Task details: Write out the entries below exactly. End with the line that contains "0.338 states/eV per atom |".
-=-=-=-=-
| Crystal | Space group | Case | Theory | Remark | Result |
|---|---|---|---|---|---|
| tetragonal ScZr4TiGe4 | P4/m, #83 | - | LDA (VWN) | - | average DOS within approximately ±0.2 eV of the Fermi level 0.994 states/eV per atom |
| ZrB | Pnma | - | r2SCAN+SOC | - | average DOS within approximately ±0.2 eV of the Fermi level 0.577 states/eV per atom |
| tetragonal CeCu2Pb2 | I4/mmm, #139 | - | HSE06 | doubtful: the cells may be in different spin or electronic states, so their differences needn't come from the stated change | average DOS within approximately ±0.2 eV of the Fermi level 0.258 states/eV per atom |
| tetragonal TiTa4Cr5 | P4/mmm, #123 | - | optB88-vdW | - | average DOS within approximately ±0.2 eV of the Fermi level 1.224 states/eV per atom |
| tetragonal Nb4Mn | I4/m, #87 | using the V4Mn cell parameters | LDA | - | average DOS within approximately ±0.2 eV of the Fermi level 0.626 states/eV per atom |
| cubic Al4As3N | Pm-3m, #221 | - | HSE06 | - | average DOS within approximately ±0.2 eV of the Fermi level 0.193 states/eV per atom |
| tetragonal La2Pd4Sn3Si | P-4m2, #115 | - | HSE06 | - | average DOS within approximately ±0.2 eV of the Fermi level 0.421 states/eV per atom |
| Ni4InSn2Sb | I4/mmm | - | HISS | doubtful: the k-mesh, or the interpolation on it, may be too coarse | average DOS within approximately ±0.2 eV of the Fermi level 0.446 states/eV per atom |
| Cu4AgGa | Cmmm | - | PBEsol | - | average DOS within approximately ±0.2 eV of the Fermi level 0.298 states/eV per atom |
| tetragonal CaAuHg3 | I4mm, #107 | using the CaAuZn3 cell parameters | r²SCAN | - | average DOS within approximately ±0.2 eV of the Fermi level 0.374 states/eV per atom |
| NbIr2Cu3Al2 | P3m1 | - | HSE06 | - | average DOS within approximately ±0.2 eV of the Fermi level 0.332 states/eV per atom |
| trigonal TaSiGe | P3_112, #151 | - | SCAN | doubtful: the average over energy may be far from the value at the Fermi level itself, and can even change the other way | average DOS within approximately ±0.2 eV of the Fermi level 0.338 states/eV per atom |
| rhombohedral InBiS2 | R-3m, #166 | +2.4% biaxial strain in (0001), no Poisson relaxation | WC | - | average DOS within approximately ±0.2 eV of the Fermi level 0.154 states/eV per atom; average vF 10.48 10⁵ m/s; energy relative to the unstrained structure 11.01 meV per atom; direction-averaged in-plane stress σip (positive for tension) 2.682 GPa |
| tetragonal AgCu5P | P4/mmm, #123 | under biaxial strain of +2.4% in the (100) plane | AM05 | - | average DOS within approximately ±0.2 eV of the Fermi level 0.355 states/eV per atom |
| monoclinic V7Mo2 | C2/m, #12 | - | PBEsol | - | average DOS within approximately ±0.2 eV of the Fermi level 1.332 states/eV per atom |
| cubic TiV2Mn | Fm-3m, #225 | using the TiV2Mo cell parameters | LAK | doubtful | average DOS within approximately ±0.2 eV of the Fermi level 0.429 states/eV per atom; average vF 1.782 10⁵ m/s; spin polarisation in the vicinity of the Fermi level -90.23 %; maximum atom-resolved spin moment 3.456 μB |
| tetragonal Nb5Ag2 | I4/mmm, #139 | under biaxial strain of -2.4% in the (110) plane | PBEsol | - | average DOS within approximately ±0.2 eV of the Fermi level 0.837 states/eV per atom; energy relative to the unstrained structure 17.89 meV per atom; direction-averaged in-plane stress σip (positive for tension) -7.057 GPa |
| PdPt2Si4 | R-3m | -1.6% biaxial strain in the (0001) plane | PBEsol | - | average DOS within approximately ±0.2 eV of the Fermi level 0.338 states/eV per atom; energy relative to the unstrained structure 8.143 meV per atom; direction-averaged in-plane stress σip (positive for tension) -5.202 GPa |
| tetragonal IrCo2Ni | I4/mmm, #139 | - | PBEsol | - | average DOS within approximately ±0.2 eV of the Fermi level 1.424 states/eV per atom; average vF 2.784 10⁵ m/s |
| trigonal HgGeTe | P3m1, #156 | - | rVV10 | - | average DOS within approximately ±0.2 eV of the Fermi level 0.122 states/eV per atom; G_VRH 10.05 GPa; Young's modulus (Voigt–Reuss–Hill average) 26.20 GPa; stiffness matrix element C11 45.91 GPa; stiffness matrix element C12 11.18 GPa; stiffness matrix element C13 17.86 GPa |
| LaIr2Zn2 | I4/mmm | - | N12 | - | average DOS within approximately ±0.2 eV of the Fermi level 0.517 states/eV per atom; G_VRH 26.48 GPa; Young's modulus (Voigt–Reuss–Hill average) 74.27 GPa; stiffness matrix element C11 174.0 GPa; stiffness matrix element C12 79.12 GPa; stiffness matrix element C13 117.0 GPa |
| tetragonal LaCdIn2Al4 | P4/mmm, #123 | +1.5% axial strain in the [110] direction | HSE06 | - | average DOS within approximately ±0.2 eV of the Fermi level 0.296 states/eV per atom |
| CsCl-type CoSi | - | +1.6% axial strain in the [001] direction | r²SCAN | doubtful: the average over energy may be far from the value at the Fermi level itself, and can even change the other way | average DOS within approximately ±0.2 eV of the Fermi level 0.491 states/eV per atom |
| cubic Laves phase TiCr2 | - | - | r2SCAN-L | - | average DOS within approximately ±0.2 eV of the Fermi level 0.549 states/eV per atom |
| hexagonal Pt2Si3 | P6_3/mmc, #194 | +3% biaxial strain in (10-10), no Poisson relaxation | r²SCAN | - | average DOS within approximately ±0.2 eV of the Fermi level 0.293 states/eV per atom; direction-averaged in-plane stress σip (positive for tension) 10.68 GPa |
| tetragonal VCu8 | I4/mmm, #139 | +3% axial strain in the [001] direction | r²SCAN | not the ground state | average DOS within approximately ±0.2 eV of the Fermi level 0.420 states/eV per atom; spin polarisation in the vicinity of the Fermi level 21.91 %; maximum atom-resolved spin moment 2.103 μB; energy relative to the unstrained structure 3.019 meV per atom; tension-positive uniaxial stress 2.974 GPa |
| cubic TaMo2 | Fd-3m, #227 | - | HLE17 | - | average DOS within approximately ±0.2 eV of the Fermi level 1.246 states/eV per atom |
| orthorhombic Hf2VC2N | Imm2, #44 | using the Hf2NbC2N cell parameters | MS-PBEl | - | average DOS within approximately ±0.2 eV of the Fermi level 0.428 states/eV per atom |
| cubic Pd2CoSn | F-43m, #216 | - | PBEsol+SOC | - | average DOS within approximately ±0.2 eV of the Fermi level 1.207 states/eV per atom; maximum atom-resolved spin moment 1.278 μB; maximum absolute m_orb over all atomic sites 0.122 μB |
| Ti2CoSi2 | P4/mbm | - | HSE12+SOC | - | average DOS within approximately ±0.2 eV of the Fermi level 0.236 states/eV per atom |
| tetragonal TiNbN2 | P4/mmm, #123 | under biaxial strain of -1.6% in the (001) plane | HSE06 | - | average DOS within approximately ±0.2 eV of the Fermi level 0.312 states/eV per atom; average vF 11.30 10⁵ m/s; direction-averaged in-plane stress σip (positive for tension) -14.89 GPa |
| tetragonal Co4Rh | I4/m, #87 | - | LAK | - | average DOS within approximately ±0.2 eV of the Fermi level 0.659 states/eV per atom; spin polarisation in the vicinity of the Fermi level -61.51 %; maximum atom-resolved spin moment 2.032 μB |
-=-=-=-=-
Task result:
| Crystal | Space group | Case | Theory | Remark | Result |
|---|---|---|---|---|---|
| tetragonal ScZr4TiGe4 | P4/m, #83 | - | LDA (VWN) | - | average DOS within approximately ±0.2 eV of the Fermi level 0.994 states/eV per atom |
| ZrB | Pnma | - | r2SCAN+SOC | - | average DOS within approximately ±0.2 eV of the Fermi level 0.577 states/eV per atom |
| tetragonal CeCu2Pb2 | I4/mmm, #139 | - | HSE06 | doubtful: the cells may be in different spin or electronic states, so their differences needn't come from the stated change | average DOS within approximately ±0.2 eV of the Fermi level 0.258 states/eV per atom |
| tetragonal TiTa4Cr5 | P4/mmm, #123 | - | optB88-vdW | - | average DOS within approximately ±0.2 eV of the Fermi level 1.224 states/eV per atom |
| tetragonal Nb4Mn | I4/m, #87 | using the V4Mn cell parameters | LDA | - | average DOS within approximately ±0.2 eV of the Fermi level 0.626 states/eV per atom |
| cubic Al4As3N | Pm-3m, #221 | - | HSE06 | - | average DOS within approximately ±0.2 eV of the Fermi level 0.193 states/eV per atom |
| tetragonal La2Pd4Sn3Si | P-4m2, #115 | - | HSE06 | - | average DOS within approximately ±0.2 eV of the Fermi level 0.421 states/eV per atom |
| Ni4InSn2Sb | I4/mmm | - | HISS | doubtful: the k-mesh, or the interpolation on it, may be too coarse | average DOS within approximately ±0.2 eV of the Fermi level 0.446 states/eV per atom |
| Cu4AgGa | Cmmm | - | PBEsol | - | average DOS within approximately ±0.2 eV of the Fermi level 0.298 states/eV per atom |
| tetragonal CaAuHg3 | I4mm, #107 | using the CaAuZn3 cell parameters | r²SCAN | - | average DOS within approximately ±0.2 eV of the Fermi level 0.374 states/eV per atom |
| NbIr2Cu3Al2 | P3m1 | - | HSE06 | - | average DOS within approximately ±0.2 eV of the Fermi level 0.332 states/eV per atom |
| trigonal TaSiGe | P3_112, #151 | - | SCAN | doubtful: the average over energy may be far from the value at the Fermi level itself, and can even change the other way | average DOS within approximately ±0.2 eV of the Fermi level 0.338 states/eV per atom |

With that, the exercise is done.